What you have to do:
Show, from the records below, all lines that contain the word "first".
[Data records Boundary: Start]
Relaxed surfaces of B2RhIr11Sc2Sn2 (Pmm2)

Miller indices refer to the conventional cell with roughly a = 5.7 Å, b = 5.7 Å, c = 8.0 Å. A slab's termination, or an adsorbate's site, needn't be the most stable one. Unless it was free, the lattice is the bulk crystal's, which may come from another functional.

A (011) slab (6 B, 33 Ir, 3 Rh, 6 Sc and 6 Sn atoms), relaxed in r2SCAN with the first 18 atoms held:
54
Lattice="5.6823 0 0 0 9.8435 0 0 0 26.582" pbc="T T F"
Ir 1.375 0.791 12.098
Ir 4.307 0.791 12.098
Sc 0 3.281 12.132
Ir 2.841 3.34 12.091
Ir 1.465 5.722 12.093
Ir 4.218 5.722 12.093
Sc 2.841 8.206 12.13
Ir 0 8.256 12.094
B 2.841 1.65 13.285
B 0 6.558 13.295
Sn 0 -0.001 14.453
Ir 1.375 2.484 14.492
Ir 4.307 2.484 14.492
Rh 0 4.873 14.487
Sn 2.841 4.919 14.455
Ir 1.465 7.413 14.484
Ir 4.218 7.413 14.484
Ir 2.841 9.796 14.486
Sc 0 0.006 7.39
Sc 2.841 4.926 7.378
Ir 2.841 0.145 7.585
Ir 1.528 2.411 7.579
Ir 4.154 2.411 7.579
Ir 0 5.052 7.579
Ir 1.31 7.322 7.575
Ir 4.372 7.322 7.575
B 0 3.282 8.614
B 2.841 8.213 8.601
Ir 1.474 4.14 9.843
Ir 4.208 4.14 9.843
Ir 2.841 6.508 9.843
Rh 0 1.585 9.855
Sn 2.841 1.641 9.885
Sn 0 6.565 9.881
Ir 1.368 9.051 9.852
Ir 4.315 9.051 9.852
Ir 0 1.71 16.724
Ir 1.36 4.066 16.72
Ir 4.323 4.066 16.72
Ir 2.841 6.635 16.717
Ir 1.473 8.999 16.723
Ir 4.209 8.999 16.723
Sc 2.841 1.644 16.757
Sc 0 6.569 16.771
B 2.841 4.928 17.928
B 0 9.84 17.952
Ir 1.516 0.893 18.996
Ir 4.166 0.893 18.996
Ir 2.841 3.183 18.997
Ir 1.323 5.782 18.997
Ir 4.359 5.782 18.997
Rh 0 8.121 19.039
Sn 2.841 8.198 19.236
Sn 0 3.269 19.292

A (101) slab (6 B, 33 Ir, 3 Rh, 6 Sc and 6 Sn atoms), relaxed in r2SCAN with the first 18 atoms held:
54
Lattice="5.6837 0 0 0 9.8427 0 0 0 26.5802" pbc="T T F"
Ir 0 1.589 12.093
Sn 2.842 1.643 12.132
Ir 1.464 4.124 12.091
Ir 4.22 4.124 12.091
Ir 2.842 6.505 12.09
Sn 0 6.567 12.134
Ir 1.376 9.054 12.097
Ir 4.308 9.054 12.097
B 0 3.287 13.294
B 2.842 8.195 13.285
Sc 0 -0.001 14.449
Ir 2.842 0.05 14.485
Ir 1.464 2.432 14.483
Ir 4.22 2.432 14.483
Sc 2.842 4.923 14.451
Rh 0 4.973 14.486
Ir 1.376 7.362 14.49
Ir 4.308 7.362 14.49
Sn 2.842 4.918 7.296
Sn 0 9.831 7.339
Ir 1.327 2.515 7.576
Ir 4.356 2.515 7.576
Ir 0 4.812 7.582
Ir 1.512 7.42 7.575
Ir 4.172 7.42 7.575
Ir 2.842 9.72 7.584
B 2.842 1.634 8.631
B 0 6.566 8.643
Sc 0 3.278 9.819
Sc 2.842 8.203 9.817
Ir 1.363 0.795 9.862
Ir 4.321 0.795 9.862
Ir 2.842 3.344 9.854
Ir 1.476 5.701 9.854
Ir 4.207 5.701 9.854
Rh 0 8.262 9.87
Ir 1.468 0.853 16.734
Ir 4.216 0.853 16.734
Ir 2.842 3.217 16.726
Sn 0 3.277 16.707
Ir 1.365 5.776 16.731
Ir 4.319 5.776 16.731
Ir 0 8.14 16.731
Sn 2.842 8.202 16.696
B 0 0.001 17.98
B 2.842 4.914 17.961
Rh 0 1.747 19.023
Ir 1.308 4.045 18.996
Ir 4.376 4.045 18.996
Ir 2.842 6.676 19.002
Ir 1.531 8.941 18.993
Ir 4.152 8.941 18.993
Sc 2.842 1.642 19.159
Sc 0 6.555 19.196

A (010) slab (4 B, 22 Ir, 2 Rh, 4 Sc and 4 Sn atoms), relaxed in r2SCAN with the first 14 atoms held:
36
Lattice="5.6823 0 0 0 8.0368 0 0 0 26.1794" pbc="T T F"
Ir 2.841 1.949 11.668
Sn 0 2.006 11.668
B 2.841 4.028 11.668
Sc 0 6.026 11.668
Ir 2.841 6.098 11.668
Ir 1.465 0.005 13.046
Ir 4.218 0.005 13.046
Ir 1.375 4.012 13.134
Ir 4.307 4.012 13.134
Sc 2.841 2.011 14.51
Ir 0 2.073 14.51
Rh 0 5.966 14.51
Sn 2.841 6.022 14.51
B 0 8.03 14.51
Ir 1.453 4.026 7.721
Ir 4.229 4.026 7.721
B 0 0.074 8.742
Sc 2.841 1.996 8.837
Ir 0 2.087 8.824
Rh 0 6.054 8.838
Sn 2.841 6.131 8.819
Ir 1.447 0.004 10.236
Ir 4.235 0.004 10.236
Ir 1.366 4.004 10.26
Ir 4.316 4.004 10.26
Ir 1.474 0.002 15.912
Ir 4.209 0.002 15.912
Ir 1.392 4.01 15.941
Ir 4.29 4.01 15.941
Ir 2.841 2.017 17.314
Sc 0 6.016 17.319
Sn 0 2.119 17.391
Ir 2.841 6.091 17.358
B 2.841 4.076 17.465
Ir 1.409 0.011 18.458
Ir 4.273 0.011 18.458

A (001) slab (4 B, 22 Ir, 2 Rh, 4 Sc and 4 Sn atoms), relaxed in r2SCAN with the first 18 atoms held:
36
Lattice="5.6823 0 0 0 5.6837 0 0 0 29.0358" pbc="T T F"
B 0 0 11.485
Ir 1.465 1.464 11.473
Ir 4.218 1.464 11.473
Ir 1.465 4.22 11.473
Ir 4.218 4.22 11.473
Ir 2.841 2.842 13.417
Rh 0 0 13.549
Sn 2.841 0 13.493
Sc 0 2.842 13.489
Ir 1.375 1.376 15.503
Ir 4.307 1.376 15.503
B 2.841 2.842 15.487
Ir 1.375 4.308 15.503
Ir 4.307 4.308 15.503
Ir 0 0 17.442
Sc 2.841 0 17.504
Sn 0 2.842 17.508
Ir 2.841 2.842 17.566
B 2.841 2.842 7.316
Ir 1.383 1.357 7.573
Ir 4.3 1.357 7.573
Ir 1.383 4.327 7.573
Ir 4.3 4.327 7.573
Ir 0 0 9.443
Sc 2.841 0 9.425
Sn 0 2.842 9.45
Ir 2.841 2.842 9.518
B 0 0 19.535
Ir 1.464 1.462 19.51
Ir 4.218 1.462 19.51
Ir 1.464 4.222 19.51
Ir 4.218 4.222 19.51
Ir 2.841 2.842 21.344
Sc 0 2.842 21.434
Rh 0 0 21.543
Sn 2.841 0 21.631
[Data records Boundary: End]
Expected answer:
A (011) slab (6 B, 33 Ir, 3 Rh, 6 Sc and 6 Sn atoms), relaxed in r2SCAN with the first 18 atoms held:
A (101) slab (6 B, 33 Ir, 3 Rh, 6 Sc and 6 Sn atoms), relaxed in r2SCAN with the first 18 atoms held:
A (010) slab (4 B, 22 Ir, 2 Rh, 4 Sc and 4 Sn atoms), relaxed in r2SCAN with the first 14 atoms held:
A (001) slab (4 B, 22 Ir, 2 Rh, 4 Sc and 4 Sn atoms), relaxed in r2SCAN with the first 18 atoms held:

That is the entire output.